The task — Print the listing exactly, but only as far as the line containing "titanium tin oxide". The first line and that line are both included.
┏━━
Fe3Co4Ge in P4/mmm, at 8 GPa | r2SCAN | lattice parameter a 3.978 Å | unit-cell edge length c 5.632 Å | mass per unit volume 8.865 g/cc | mean NN distance 2.431 Å
silver cadmium scandium selenide AgCdScSe3 in Cm, monoclinic | PBEsol | theoretical minimum vertical band gap 1.214 eV
Hf3Si4C7 in R3m, rhombohedral | HSE06 | formation enthalpy -0.10 eV/atom
intermetallic V8NiPd2Pt in C2/m, monoclinic | PBEsol | formation enthalpy -0.20 eV/atom
ordered SrMo0.5W0.5O3 in P-1, triclinic | r2SCAN | average DOS within approximately ±0.2 eV of the Fermi level 0.400 states/eV per atom
titanium tin oxide TiSnO4 in I41md, tetragonal | r2SCAN | mass per unit volume 5.662 g/cc | mean NN distance 1.970 Å | lattice parameter a 6.617 Å | unit-cell edge length c 6.177 Å | mean Ti–neighbor distance (6 nearest neighbors) 1.976 Å | mean Sn–neighbor distance (6 nearest neighbors) 2.054 Å
ordered In0.75Al0.25As0.75Sb0.25 in R3m, rhombohedral | r2SCAN (remark: doubtful) | c-axis κ_lat at room temperature 8.683 W/mK
TiCoSi in P4/nmm, at 15 GPa | HSE06 | lowest Γ-point phonon frequency excluding acoustic modes (imaginary reported as negative) 193.4 cm⁻¹
InBSb2 in P-4m2, -2% uniaxial strain along [100] | PET-OMat-S (machine-learned potential) (remark: without LO-TO splitting) | highest Γ-point phonon frequency 493 cm⁻¹
VPd2Au in P4/mmm, +0.75% uniaxial strain along [100] | HISS+SOC | average DOS within approximately ±0.2 eV of the Fermi level 0.435 states/eV per atom | average vF 6.309 10⁵ m/s | strain energy per atom 0.275 meV/atom | stress along the uniaxial loading direction (positive for tension) 0.825 GPa
La3CuGeSe7 in P63, hexagonal | PBEsol | frequency of the highest optical mode at Γ in the computed cell 292.5 cm⁻¹
intermetallic Mo2RhNi in I4/mmm, tetragonal | r2SCAN | mass per unit volume 10.68 g/cc | mean NN distance 2.648 Å | lattice parameter a 3.745 Å | unit-cell edge length c 7.841 Å | mean distance between the rhodium site and the 12 closest atoms 2.690 Å
scandium lithium sulfide ScLiS2 in R3m, rhombohedral | HSE06 | theoretical band gap 2.74 eV
intermetallic NiCu in Pm-3m, cubic | HISS (remark: without LO-TO splitting) | highest Γ-point phonon frequency 264 cm⁻¹
ordered RbMg0.5Cd0.5As in P-4m2, tetragonal | r2SCAN | theoretical minimum vertical band gap 0.966 eV
TiV2RuN4 in P-3m1 | r2SCAN | V/N 9.1 Å³ per atom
┗━━
Output of the exercise —
Fe3Co4Ge in P4/mmm, at 8 GPa | r2SCAN | lattice parameter a 3.978 Å | unit-cell edge length c 5.632 Å | mass per unit volume 8.865 g/cc | mean NN distance 2.431 Å
silver cadmium scandium selenide AgCdScSe3 in Cm, monoclinic | PBEsol | theoretical minimum vertical band gap 1.214 eV
Hf3Si4C7 in R3m, rhombohedral | HSE06 | formation enthalpy -0.10 eV/atom
intermetallic V8NiPd2Pt in C2/m, monoclinic | PBEsol | formation enthalpy -0.20 eV/atom
ordered SrMo0.5W0.5O3 in P-1, triclinic | r2SCAN | average DOS within approximately ±0.2 eV of the Fermi level 0.400 states/eV per atom
titanium tin oxide TiSnO4 in I41md, tetragonal | r2SCAN | mass per unit volume 5.662 g/cc | mean NN distance 1.970 Å | lattice parameter a 6.617 Å | unit-cell edge length c 6.177 Å | mean Ti–neighbor distance (6 nearest neighbors) 1.976 Å | mean Sn–neighbor distance (6 nearest neighbors) 2.054 Å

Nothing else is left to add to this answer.